- TASK OBJECTIVE: Extract the line that contains "KNbO3/SrHf0.25Sn0.75O3 on SrTiO3(001)" and every line after it to the end of the records below, exactly as written and nothing else.

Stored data
- Hg3SeS2 (Fdd2): ML-r2SCAN+rVV10 density of states at the Fermi level 0.0070 per eV per atom
- Sr2CuZn3Ga4 (P-4m2): ML-DFT (r2SCAN) 650 nm reflectance 65.5 %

Estimates, from a fitted model

For each compound: ML-estimated microhardness [HV]; ML-estimated thermal conductivity k [W/(m K)]; ML-estimated elastic modulus [GPa]; ML-estimated bulk modulus K [GPa]
CeEuAgS<sub>3</sub>: 200 1.1 73 58
Ge<sub>4</sub>ScSi: 470 24 130 90
HfNiTa<sub>2</sub>: 739 16 160 170
Te<sub>0.71</sub>Se<sub>0.29</sub>: 90 1.4 39 19
Ti<sub>0.14</sub>V<sub>0.86</sub>C: 3500 26 470 280
Be<sub>6</sub>AsS<sub>4</sub>Cl<sub>7</sub>: 200 2.2 28 19
Mg<sub>0.96</sub>Cu<sub>0.04</sub>F<sub>2</sub>: 550 10 130 100
NdMn<sub>2</sub>P<sub>3</sub>S<sub>5</sub>: 340 1.5 72 51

# Machine-learning estimates for possibly hypothetical materials (not first-principles results)

Compound & Space group & Method & Result \\
\hline
Fe2HgSnSe4 & I-42m & ML-r²SCAN & αV/3 at room temperature 6.8 ppm/°C \\
Ca4As2O & I4/mmm & ML-r²SCAN & αV/3 at room temperature 15.6 ppm/°C \\
LaRh3B & Pm-3m & ML-r²SCAN & αV/3 at room temperature 9.1 ppm/°C \\
BeGa2Se4 & Pnma & ML-r²SCAN, quasi-harmonic to first order & mean linear thermal expansion coefficient at room temperature from r2SCAN 9.4 ppm/°C \\
MgCd3In4Te8 & Pc & ML-r²SCAN+rVV10 & αV/3 at room temperature 6.1 ppm/°C \\
Hf3MoO9 & P3m1 & ML-r²SCAN & αV/3 at room temperature 6.0 ppm/°C \\
C12H20Ge2O2 & P2_1/c & ML-r²SCAN & αV/3 at room temperature 25.9 ppm/°C \\
HfTe2 & P-3m1 & ML-r²SCAN+rVV10 & αV/3 at room temperature 14.6 ppm/°C \\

1. Ca2Sn7O16 (R-3, rhombohedral): ML-r2SCAN, quasi-harmonic to first order r²SCAN orientation-averaged coefficient of linear thermal expansion at 300 K 5.6 ×10⁻⁶ K⁻¹
2. CrRuPt2 (P4/mmm): ML-r2SCAN, quasi-harmonic to first order r²SCAN orientation-averaged coefficient of linear thermal expansion at 300 K 9.2 ×10⁻⁶ K⁻¹
3. TlBaSrYCu2O7 (Pm, monoclinic): ML-r2SCAN, quasi-harmonic to first order r²SCAN orientation-averaged coefficient of linear thermal expansion at 300 K 12.2 ×10⁻⁶ K⁻¹
4. Ca6Au5P (Cmmm): ML-r2SCAN meta-GGA mean linear CTE at 300 K 18.8 ×10⁻⁶ K⁻¹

KNbO3/SrHf0.25Sn0.75O3 on SrTiO3(001)
functional: an ML model of a dielectric-dependent hybrid + spin-orbit coupling
remark: this method failed a lab check
ΔE_v (KNbO3 relative to SrHf0.25Sn0.75O3): 0.6 eV

Ba0.5Pb0.5Sn0.5Ti0.5O3/SrSn0.75Hf0.25O3 heterojunction grown on LaScO3(001)
functional: an ML model of a dielectric-dependent hybrid + spin-orbit coupling
remark: this method failed a lab check
ΔE_v (Ba0.5Pb0.5Sn0.5Ti0.5O3 relative to SrHf0.25Sn0.75O3): 0.9 eV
# Estimates from a network trained on simulations for known or invented materials (not simulated directly)

Co(0001)/Sr-terminated orthorhombic perovskite-structured SrZrO₃(101) interface / ML-r²SCAN+rVV10 with HSE06 band edges / electron barrier 1.70 eV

| crystal | space group | case | functional | remark | result |
|---|---|---|---|---|---|
| Ba2CoHfSe5 | Cmc2_1 | - | ML-r2SCAN | - | T_ord (mean field) 158 K |
| Ac6FeBr5Cl5 | P4/nnc | - | ML-r²SCAN+rVV10 | - | in-plane (ab) electron effective mass 4 mₑ |
| C27H33N3O5 | Pnma | - | ML-r2SCAN | - | electronic dipole polarizability 46 Å³ per formula unit |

- RESPONSE BOX:
KNbO3/SrHf0.25Sn0.75O3 on SrTiO3(001)
functional: an ML model of a dielectric-dependent hybrid + spin-orbit coupling
remark: this method failed a lab check
ΔE_v (KNbO3 relative to SrHf0.25Sn0.75O3): 0.6 eV

Ba0.5Pb0.5Sn0.5Ti0.5O3/SrSn0.75Hf0.25O3 heterojunction grown on LaScO3(001)
functional: an ML model of a dielectric-dependent hybrid + spin-orbit coupling
remark: this method failed a lab check
ΔE_v (Ba0.5Pb0.5Sn0.5Ti0.5O3 relative to SrHf0.25Sn0.75O3): 0.9 eV
# Estimates from a network trained on simulations for known or invented materials (not simulated directly)

Co(0001)/Sr-terminated orthorhombic perovskite-structured SrZrO₃(101) interface / ML-r²SCAN+rVV10 with HSE06 band edges / electron barrier 1.70 eV

| crystal | space group | case | functional | remark | result |
|---|---|---|---|---|---|
| Ba2CoHfSe5 | Cmc2_1 | - | ML-r2SCAN | - | T_ord (mean field) 158 K |
| Ac6FeBr5Cl5 | P4/nnc | - | ML-r²SCAN+rVV10 | - | in-plane (ab) electron effective mass 4 mₑ |
| C27H33N3O5 | Pnma | - | ML-r2SCAN | - | electronic dipole polarizability 46 Å³ per formula unit |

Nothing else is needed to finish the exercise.